What this task involves:
Give the lines below again exactly, starting with the line that holds "Calculations on Y5Se5S2" and going on through the line that holds "With r2SCAN, we obtain for La2Zr3Zn2".

Data provided:
First-principles data

Calculations on Mn₃Co₄Ga [I4/mmm] with r2SCAN yield an absorption of a small sphere in water (400 to 700 nm) of 8.5 μm²/μm³ and an absorption of a small sphere in water (700 to 1350 nm) of 7.6 μm²/μm³.

Calculations on ScAu4In [Cmmm] with r2SCAN yield an absorption of a small sphere in water (400 to 700 nm) of 13 μm²/μm³ and an absorption of a small sphere in water (700 to 1350 nm) of 5.8 μm²/μm³.

With r2SCAN, we obtain for Tm₅In₃ [P6₃/mcm] an absorption of a small sphere in water (400 to 700 nm) of 25 μm²/μm³ and an absorption of a small sphere in water (700 to 1350 nm) of 6.0 μm²/μm³.

With r2SCAN, we obtain for SrCuAl₃ [I4mm] an absorption of a small sphere in water (400 to 700 nm) of 15 μm²/μm³ and an absorption of a small sphere in water (700 to 1350 nm) of 6.9 μm²/μm³.

Calculations on La5PtSb2 [Pbam] with r2SCAN+rVV10 yield an absorption of a small sphere in water (400 to 700 nm) of 20 μm²/μm³ and an absorption of a small sphere in water (700 to 1350 nm) of 8.5 μm²/μm³.

Calculations on Y5Se5S2 [C2/m] with r2SCAN+rVV10 yield an absorption of a small sphere in water (400 to 700 nm) of 1.8 μm²/μm³ and an absorption of a small sphere in water (700 to 1350 nm) of 7.3 μm²/μm³.

With r2SCAN, we obtain for LaRhCuSn₂ [P4/nmm] an absorption of a small sphere in water (400 to 700 nm) of 22 μm²/μm³ and an absorption of a small sphere in water (700 to 1350 nm) of 6.9 μm²/μm³.

With r2SCAN, we obtain for BaAg₂In₆ [P4/mmm] an absorption of a small sphere in water (400 to 700 nm) of 9.1 μm²/μm³ and an absorption of a small sphere in water (700 to 1350 nm) of 2.4 μm²/μm³.

With r2SCAN, we obtain for La2Zr3Zn2 [R3m] an absorption of a small sphere in water (400 to 700 nm) of 13 μm²/μm³ and an absorption of a small sphere in water (700 to 1350 nm) of 3.9 μm²/μm³.

With r2SCAN, we obtain for Ca₂Au₃In₄ [Pnma] an absorption of a small sphere in water (400 to 700 nm) of 15 μm²/μm³ and an absorption of a small sphere in water (700 to 1350 nm) of 4.8 μm²/μm³.

With r2SCAN, we obtain for La₃Mg₂Ag [Cmmm] an absorption of a small sphere in water (400 to 700 nm) of 23 μm²/μm³ and an absorption of a small sphere in water (700 to 1350 nm) of 5.2 μm²/μm³.

Calculations on CuAl [P2₁2₁2₁] with r2SCAN yield an absorption of a small sphere in water (400 to 700 nm) of 7.9 μm²/μm³ and an absorption of a small sphere in water (700 to 1350 nm) of 2.2 μm²/μm³.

Answer to this problem:
Calculations on Y5Se5S2 [C2/m] with r2SCAN+rVV10 yield an absorption of a small sphere in water (400 to 700 nm) of 1.8 μm²/μm³ and an absorption of a small sphere in water (700 to 1350 nm) of 7.3 μm²/μm³.

With r2SCAN, we obtain for LaRhCuSn₂ [P4/nmm] an absorption of a small sphere in water (400 to 700 nm) of 22 μm²/μm³ and an absorption of a small sphere in water (700 to 1350 nm) of 6.9 μm²/μm³.

With r2SCAN, we obtain for BaAg₂In₆ [P4/mmm] an absorption of a small sphere in water (400 to 700 nm) of 9.1 μm²/μm³ and an absorption of a small sphere in water (700 to 1350 nm) of 2.4 μm²/μm³.

With r2SCAN, we obtain for La2Zr3Zn2 [R3m] an absorption of a small sphere in water (400 to 700 nm) of 13 μm²/μm³ and an absorption of a small sphere in water (700 to 1350 nm) of 3.9 μm²/μm³.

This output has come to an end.